» **Task instructions**
Below are records; reproduce exactly the lines from the one that has "First-principles data" through the one that has "7. YbOs2 (space", ends included, and nothing more.

★ ★ ★ ★ ★

DFT results

Pb6MgSe7 (I4/mmm); DFT-HSE06; ΔEf -0.69 eV/atom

DFT results

Calculations on an O atom (bonded to 2 In and 2 Zn; 2.75 Å from the defect) at an O vacancy holding one H (charge +1; as H on metal; the missing O was bonded to 3 In and 1 Zn; nearest metals Zn at 2.2 Å, In at 2.2 Å, In at 2.3 Å, In at 2.3 Å and Zn at 3.4 Å) in amorphous In-Zn oxide (In:Zn = 2:1) with HSE06 on r2SCAN geometries (remark: such values missed their lab check; a learned potential made the glass) yield a ¹⁷O quadrupole coupling C_Q (eQV_zz/h) of -3.14 MHz.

First-principles data

## Th3Si2 [P4/mbm, tetragonal]
r2SCAN-L results
formation energy from the elements: -0.66 eV atom⁻¹
measured: formation enthalpy -279.6 kJ/mol (298 K)

## monoclinic boron sulfide
PET-OMat (a learned potential that was trained on PBE), at its own relaxed structure and not DFT's results
formation energy from the elements: -0.42 eV atom⁻¹
measured: formation enthalpy -60.3 kcal/mol, or -0.523 eV/atom (298.15 K, crystalline)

Computed values

When Rb2TeBrCl5 in I4mm, no. 107 is calculated with r²SCAN (remark: doubtful: the cell and its end members may not have kept one structure), the alloy formation enthalpy from the Fm-3m parent compounds Rb2TeCl6 and Rb2TeBr6 is 3.102 meV/atom.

Calculated properties

1. YMnCrSi$_{2}$ (space group No. 119), neutral yttrium on the chromium site (Y$_{Cr}$), 25-atom cell: DFT (r2SCAN) mean outward shift of the defect site's first shell of neighbours 0.182 Å, largest shift of a host atom 0.184 Å
2. YHf2N3 (space group Immm), neutral Hf-on-Y antisite, 30-atom cell: DFT (r2SCAN) mean outward shift of the defect site's first shell of neighbours -0.084 Å, largest shift of a host atom 0.086 Å
3. MgZn$_{5}$S$_{5}$Te (space group No. 156), neutral sulfur on the tellurium site (S$_{Te}$), 48-atom cell: hybrid DFT (HSE06) mean outward shift of the defect site's first shell of neighbours -0.213 Å, largest shift of a host atom 0.313 Å
4. FePt2Ni (space group P4/mmm), neutral Fe-on-Pt antisite, 32-atom cell: DFT (r2SCAN) mean outward shift of the defect site's first shell of neighbours -0.034 Å, largest shift of a host atom 0.048 Å
5. BaMg2S3 (space group Immm), neutral S-on-Mg antisite, 30-atom cell: DFT (r2SCAN) mean outward shift of the defect site's first shell of neighbours 0.076 Å, largest shift of a host atom 0.278 Å
6. MoPt5 (space group P-62m), neutral Pt vacancy (next to 2 Mo and 10 Pt), 36-atom cell: DFT (r2SCAN) mean outward shift of the defect site's first shell of neighbours -0.070 Å, largest shift of a host atom 0.126 Å
7. YbOs2 (space group P63/mmc), neutral Os vacancy (6-fold site), 36-atom cell: DFT (r2SCAN) mean outward shift of the defect site's first shell of neighbours 0.003 Å, largest shift of a host atom 0.043 Å
8. Li$_{4}$Sr$_{3}$Si$_{2}$N$_{6}$ (space group No. 12), neutral vacant lithium site (Va$_{Li}$), 45-atom cell: DFT (r2SCAN) mean outward shift of the defect site's first shell of neighbours -0.004 Å, largest shift of a host atom 0.682 Å
9. Sb$_{2}$SnSe$_{5}$ (space group No. 1), neutral vacant selenium site (Va$_{Se}$) (site 2 of 5), 32-atom cell: r2SCAN+D3(BJ) mean outward shift of the defect site's first shell of neighbours -0.370 Å, largest shift of a host atom 0.709 Å
10. HfFeGe (space group No. 129), neutral vacant germanium site (Va$_{Ge}$), 24-atom cell: DFT (r2SCAN) mean outward shift of the defect site's first shell of neighbours -0.281 Å, largest shift of a host atom 0.459 Å
11. Sr$_{2}$MgAu$_{3}$Ga$_{4}$ (space group No. 115), neutral vacant gold site (Va$_{Au}$) (5-fold site), 30-atom cell: DFT (PBEsol) mean outward shift of the defect site's first shell of neighbours -0.196 Å, largest shift of a host atom 0.298 Å
12. Hf$_{2}$Ti$_{2}$S$_{5}$Se$_{3}$ (space group No. 6), neutral vacant sulfur site (Va$_{S}$) (site 4 of 5), 24-atom cell: r2SCAN+D3(BJ) mean outward shift of the defect site's first shell of neighbours 0.091 Å, largest shift of a host atom 0.140 Å
13. Mo3ReS5Se3 (space group Cm), neutral vacancy on the S sublattice (site 1 of 5), cell size N_atoms = 24: r2SCAN+rVV10 mean outward shift of the defect site's first shell of neighbours -0.016 Å
14. half-Heusler ErPtSb, neutral vacant antimony site (Va$_{Sb}$), 24-atom cell: DFT (PBEsol) mean outward shift of the defect site's first shell of neighbours 0.136 Å, largest shift of a host atom 0.136 Å
15. PtPd3Te8 (space group C2/m), neutral Pt-on-Pd antisite (site 2 of 2), 36-atom cell: DFT (r2SCAN) mean outward shift of the defect site's first shell of neighbours -0.021 Å, largest shift of a host atom 0.040 Å
16. ScSb (space group P63/mmc), neutral Sc-on-Sb antisite (site 2 of 2), 32-atom cell: DFT (r2SCAN) mean outward shift of the defect site's first shell of neighbours 0.212 Å, largest shift of a host atom 0.217 Å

According to rev-vdW-DF2, Ca₂AuCu (No. 123) has an atomic volume of 22.8 A^3/atom.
Calculated properties

Compound & Symmetry & Case & Theory & Result & experimental value \\
\hline
ordered Sn0.25Ge0.75 & C2, no. 5 & - & r²SCAN & lattice constant a 13.17 Å; lattice constant b 5.898 Å; lattice constant c 8.363 Å; density 5.437 g/cm³; mean distance to the nearest neighbour 2.511 Å; β of the conventional cell 108.3 ° & - \\
WTiSn2S8 & C2/m, no. 12 & - & r²SCAN & lattice constant a 12.50 Å; lattice constant b 7.461 Å; lattice constant c 6.918 Å & - \\
hexagonal YH3O3 & P63/m & Sr substituting for Y, 1 in 4 & r²SCAN & lattice constant a 6.349 Å; lattice constant c 3.588 Å; mean distance from the doped site to its 15 nearest neighbours 2.690 Å; change in volume per atom 4.293 % & - \\
Ga2Al5N7 & C2/m, no. 12 & O_N defect (next to 5 Al and 1 Ga), doped with 7.14% oxygen & r²SCAN & lattice constant a 9.215 Å; lattice constant b 4.093 Å; lattice constant c 6.570 Å; mean distance from the doped site to its 6 nearest neighbours 2.129 Å; change in volume per atom 2.176 % & - \\
ilmenite-type ZnSiO3 & - & - & r²SCAN & lattice constant a 4.748 Å; lattice constant c 13.77 Å & a = 4.746, c = 13.757 Å (ilmenite) \\
NaBi2 & Fd-3m & K substituting for Na, 12.5% K & r²SCAN & lattice constant a 9.349 Å & - \\
8H-ZnS & - & Ir_Zn defect (site 4 of 4), 1/24 substitution & HSE06 & lattice constant a 3.837 Å; lattice constant c 25.09 Å; mean distance from the doped site to its 4 nearest neighbours 2.372 Å; change in volume per atom 0.169 % & - \\
Ti3WAl2C2 & P3m1 & - & r²SCAN & lattice constant a 3.028 Å; lattice constant c 13.65 Å & - \\
Hf4Ti3C2N5 & R3m, no. 160 & - & PBEsol & lattice constant a 3.131 Å; lattice constant c 53.24 Å & - \\
WC-type NbN & P-6m2 & Pd substituting for Nb, 1 in 18 & r²SCAN & lattice constant a 2.961 Å; lattice constant c 2.867 Å; mean distance from the doped site to its 6 nearest neighbours 2.388 Å; change in volume per atom 0.222 % & - \\
monoclinic ZrO2 & P21/c, no. 14 & Ni_Zr defect, 1/8 substitution & HSE06 & lattice constant a 5.120 Å; lattice constant b 5.091 Å; lattice constant c 5.312 Å; mean distance from the doped site to its 7 nearest neighbours 2.081 Å; change in volume per atom -2.637 % & - \\
NaCl-type SnTe & - & Se_Sn defect, 1/16 substitution & r²SCAN & lattice constant a 6.345 Å; mean distance from the doped site to its 6 nearest neighbours 3.202 Å; change in volume per atom -1.179 % & - \\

Cd5Se4Te [I-4]; HSE; a 9.842 Å; c-axis lattice parameter 6.229 Å; theoretical density 5.535 g/cm³; mean distance to the closest neighbouring atom 2.678 Å; shortest interatomic distance 2.661 Å
scheelite-type barium molybdate, P dopant on a Mo site, substituted fraction x = 1/4; GGA-PBEsol; a 5.500 Å; c-axis lattice parameter 12.71 Å; ⟨d_NN⟩ (dopant site, 4-fold coordination) 1.552 Å; lattice volume change on a per-atom basis -2.051 %
Nb₈Mn [I4/mmm]; r²SCAN; a 9.765 Å; c-axis lattice parameter 3.239 Å
anti-bixbyite zinc nitride, Ge dopant on a N site (site 1 of 2), substituted fraction x = 1/16; r²SCAN; a 9.871 Å; ⟨d_NN⟩ (dopant site, 6-fold coordination) 2.438 Å; lattice volume change on a per-atom basis 4.771 %
TaSnPtS₆, free-standing 2D crystal; GGA-PBEsol; a 3.513 Å; b-axis length 18.76 Å; thickness between the outermost atoms 2.884 Å
FeCoPI [Pmm2]; r2SCAN+rVV10; a 3.696 Å; b-axis length 3.734 Å; c-axis lattice parameter 5.382 Å; theoretical density 6.097 g/cm³; mean distance to the closest neighbouring atom 2.229 Å; mean interlayer distance 5.381 Å
Sr₃BiO₆ [R3̄], Ba dopant on a Sr site (site 2 of 2), x_Ba = 16.7%; r²SCAN; a 6.234 Å; c-axis lattice parameter 14.81 Å; ⟨d_NN⟩ (dopant site, 6-fold coordination) 2.821 Å; lattice volume change on a per-atom basis 1.118 %
PbAt₂ [C2/m], I dopant on an At site, substituted fraction x = 1/24; r2SCAN+rVV10; a 7.972 Å; b-axis length 4.606 Å; c-axis lattice parameter 7.771 Å; ⟨d_NN⟩ (dopant site, 3-fold coordination) 3.252 Å; lattice volume change on a per-atom basis -0.177 %
V-phase Sc₂AlSi₂; r²SCAN; a 6.582 Å; c-axis lattice parameter 4.000 Å
Si2CN4 [Aea2], Ge substituting for C, 1 in 4; HSE; a 5.483 Å; b-axis length 13.88 Å; c-axis lattice parameter 4.861 Å; ⟨d_NN⟩ (dopant site, 2-fold coordination) 1.640 Å; lattice volume change on a per-atom basis -1.741 %
cubic BaSnO3 [Pm-3m], Ti substituting for Ba, 1 in 7; r²SCAN; a 4.150 Å; lattice volume change on a per-atom basis 1.365 %
Nb2GaC MAX phase [P63/mmc], Au substituting for Nb, 1 in 16; r²SCAN; a 3.130 Å; c-axis lattice parameter 13.73 Å; ⟨d_NN⟩ (dopant site, 3-fold coordination) 2.526 Å; lattice volume change on a per-atom basis 0.739 %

Task: estimate the a mean-field microkinetic model on RPBE//rev-vdW-DF2 (worse than guessing on published processes) result for thermal ALD of Ir on Ir(211) using sequential pulses of CpIr(C2H4)2, O3 and H2 (doses: 10 Pa for 2 s then 100 Pa for 10 s then 100 Pa for 10 s, with 5 s purges) (remark: this model missed its lab check; every site acts as a step edge in the model; the precursor already loosens a ligand as it lands; the model has no sink for the precursor's carbon, so any that stays limits growth; etching; that may be false, as this functional puts deposition too far uphill; etching may be this functional's error).
Answer: net Ir growth per cycle (100 °C) -6.6e+06 atoms/nm², net Ir growth per cycle (200 °C) -5.8e+06 atoms/nm², net Ir growth per cycle (300 °C) -5.3e+06 atoms/nm² and net Ir growth per cycle (400 °C) -4.9e+06 atoms/nm²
Calculated properties

With r2SCAN+rVV10, we obtain for the reaction HF(g) → HF(surface, split or whole) on initially bare monoclinic HfO₂ (1̄11) surface at a HF coverage of 5.3 nm⁻² (surface area of 1.31 nm² per cell) (remark: not checked against measurements; a rebuilt layer, which a real surface needn't reach) a mean differential reaction energy over the range from zero to this coverage of -1.96 eV and an interval-averaged reaction energy (coverage from 3.1/nm² to the current coverage) of -1.77 eV. With RPA@PBEsol//r2SCAN+rVV10, we obtain for the reaction HBr(g) → HBr(surface, split or whole) on initially bare monoclinic ZrO₂ (1̄11) surface at a HBr coverage of 1.5 nm⁻² (surface area of 1.33 nm² per cell) (remark: not checked against measurements) a mean differential reaction energy over the range from zero to this coverage of -2.01 eV. Calculations on the reaction 2 N(surface) + 3/2 O2(g) → 3 O(surface) + N2(g) on rearranged form of bare β-Si3N4(0001), after replacing 2 N by 3 O at 1.3 places per nm² (1.50 nm² cell) with r2SCAN+rVV10 (remark: not checked against measurements; a rebuilt layer, which a real surface needn't reach; its edge-sharing tetrahedra may be unusually reactive) yield a mean differential reaction energy over the range from zero to this coverage of -10.72 eV. Calculations on the reaction HCl(g) → HCl(surface, split or whole) on H-terminated Si(111) (one H per top Si atom) with 1.7 HCl per nm² adsorbed (surface area of 1.15 nm² per cell) with RPBE//r2SCAN+rVV10 (remark: r2SCAN+rVV10 missed its lab check on metals; a rebuilt layer, which a real surface needn't reach) yield a mean differential reaction energy over the range from zero to this coverage of 0.06 eV and an interval-averaged reaction energy (coverage from 0.9/nm² to the current coverage) of 0.10 eV. Calculations on the reaction HF(g) → HF(surface, split or whole) on amorphous InGaZnO₄ with OH (rearranged, 6.9 HF adsorbed per nm²) (surface area of 1.16 nm² per cell) with RPBE//r2SCAN+rVV10 (remark: not checked against measurements; a rebuilt layer, which a real surface needn't reach; one patch of a glass that a learned potential made) yield a mean differential reaction energy over the range from zero to this coverage of -0.72 eV and an interval-averaged reaction energy (coverage from 5.2/nm² to the current coverage) of -0.66 eV. Calculations on the reaction F(g) → F(surface) on initially bare W(110), after adsorbing 21.2 F per nm² (0.85 nm² cell) with RPBE//r2SCAN+rVV10 (remark: r2SCAN+rVV10 missed its lab check; a rebuilt layer, which a real surface needn't reach) yield a mean differential reaction energy over the range from zero to this coverage of -4.26 eV. Calculations on the reaction H2S(g) → S(surface) + H2(g) on Ni(100) + 4.2 S/nm² (adsorbed on the bare surface) (surface area of 0.96 nm² per cell) with rev-vdW-DF2//r2SCAN+rVV10 (remark: r2SCAN+rVV10 missed its lab check; its electronic state is in doubt) yield a mean differential reaction energy over the range from zero to this coverage of -2.78 eV. With r2SCAN+rVV10, we obtain for the reaction S(g) → S(surface) on Mo(100) + 10.1 S/nm² (adsorbed on the bare surface) (surface area of 0.79 nm² per cell) (remark: this method missed its lab check; r2SCAN+rVV10's magnetism here may be an artefact) a mean differential reaction energy over the range from zero to this coverage of -6.17 eV.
Formula & Space group & Theory & Result \\
\hline
MoN$_{4}$Zn$_{3}$ & No. 26 & WC & ΔE relative to the Pmn21 configuration 140.6 meV/atom \\
GeN$_{8}$Si$_{2}$Sn$_{3}$ & No. 44 & DFT-PBEsol & distance from Sn to its farthest first-shell neighbor 2.151 Å \\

Within DFT-HSE06, Ca2ScTaO6 [R3] is found to have a calculated E_gap of 5.7 eV. SrRuSi [P4/nmm, no. 129] was studied in DFT-HSE06, where its calculated E_gap equals 0.0 eV. Within DFT-HSE06, ZnWN₂ [P6₃/mmc, no. 194] is found to have a calculated E_gap of 0.0 eV. Within DFT-HSE06, BeIr₂O₄ [Pnma, no. 62] is found to have a calculated E_gap of 2.9 eV. CaZrN₂ [R-3m, no. 166] was studied in DFT-HSE06, where its calculated E_gap equals 1.4 eV. ditin trioxide (Sn₂O₃) [Pca2₁, no. 29] was studied in DFT-HSE06, where its calculated E_gap equals 2.3 eV. Within DFT-HSE06, yttrium oxyborate (Y₃BO₆) [Cmc2₁, no. 36] is found to have a calculated E_gap of 6.1 eV. Within DFT-HSE06, CuZnGeO4 [C2221] is found to have a calculated E_gap of 3.2 eV. Within r2SCAN+rVV10, CdIn₃₀TcSe₄₀S₈ [P1, no. 1] is found to have a calculated E_gap of 0.5 eV. magnesium chromate(VI) (MgCrO₄) [P3₁21, no. 152] was studied in DFT-HSE06, where its calculated E_gap equals 4.4 eV. Within DFT-r2SCAN, YTa₄C₅ [I4/m, no. 87] is found to have a calculated E_gap of 0.0 eV. ZnBeAsN₃ [Cc, no. 9] was studied in DFT-HSE06, where its calculated E_gap equals 4.4 eV. AlHf₂TaO₈ [P2, no. 3] was studied in DFT-HSE06, where its calculated E_gap equals 5.2 eV. Ta2FeRu3Al2 [P-4m2] was studied in DFT-HSE06, where its calculated E_gap equals 0.8 eV. SrMgPF [P4/nmm, no. 129] was studied in DFT-HSE06, where its calculated E_gap equals 2.5 eV. Within r2SCAN+rVV10, CsLiLa2Th5Sb8 [P3m1] is found to have a calculated E_gap of 0.0 eV.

★ ★ ★ ★ ★

» **Problem solution**
First-principles data

## Th3Si2 [P4/mbm, tetragonal]
r2SCAN-L results
formation energy from the elements: -0.66 eV atom⁻¹
measured: formation enthalpy -279.6 kJ/mol (298 K)

## monoclinic boron sulfide
PET-OMat (a learned potential that was trained on PBE), at its own relaxed structure and not DFT's results
formation energy from the elements: -0.42 eV atom⁻¹
measured: formation enthalpy -60.3 kcal/mol, or -0.523 eV/atom (298.15 K, crystalline)

Computed values

When Rb2TeBrCl5 in I4mm, no. 107 is calculated with r²SCAN (remark: doubtful: the cell and its end members may not have kept one structure), the alloy formation enthalpy from the Fm-3m parent compounds Rb2TeCl6 and Rb2TeBr6 is 3.102 meV/atom.

Calculated properties

1. YMnCrSi$_{2}$ (space group No. 119), neutral yttrium on the chromium site (Y$_{Cr}$), 25-atom cell: DFT (r2SCAN) mean outward shift of the defect site's first shell of neighbours 0.182 Å, largest shift of a host atom 0.184 Å
2. YHf2N3 (space group Immm), neutral Hf-on-Y antisite, 30-atom cell: DFT (r2SCAN) mean outward shift of the defect site's first shell of neighbours -0.084 Å, largest shift of a host atom 0.086 Å
3. MgZn$_{5}$S$_{5}$Te (space group No. 156), neutral sulfur on the tellurium site (S$_{Te}$), 48-atom cell: hybrid DFT (HSE06) mean outward shift of the defect site's first shell of neighbours -0.213 Å, largest shift of a host atom 0.313 Å
4. FePt2Ni (space group P4/mmm), neutral Fe-on-Pt antisite, 32-atom cell: DFT (r2SCAN) mean outward shift of the defect site's first shell of neighbours -0.034 Å, largest shift of a host atom 0.048 Å
5. BaMg2S3 (space group Immm), neutral S-on-Mg antisite, 30-atom cell: DFT (r2SCAN) mean outward shift of the defect site's first shell of neighbours 0.076 Å, largest shift of a host atom 0.278 Å
6. MoPt5 (space group P-62m), neutral Pt vacancy (next to 2 Mo and 10 Pt), 36-atom cell: DFT (r2SCAN) mean outward shift of the defect site's first shell of neighbours -0.070 Å, largest shift of a host atom 0.126 Å
7. YbOs2 (space group P63/mmc), neutral Os vacancy (6-fold site), 36-atom cell: DFT (r2SCAN) mean outward shift of the defect site's first shell of neighbours 0.003 Å, largest shift of a host atom 0.043 Å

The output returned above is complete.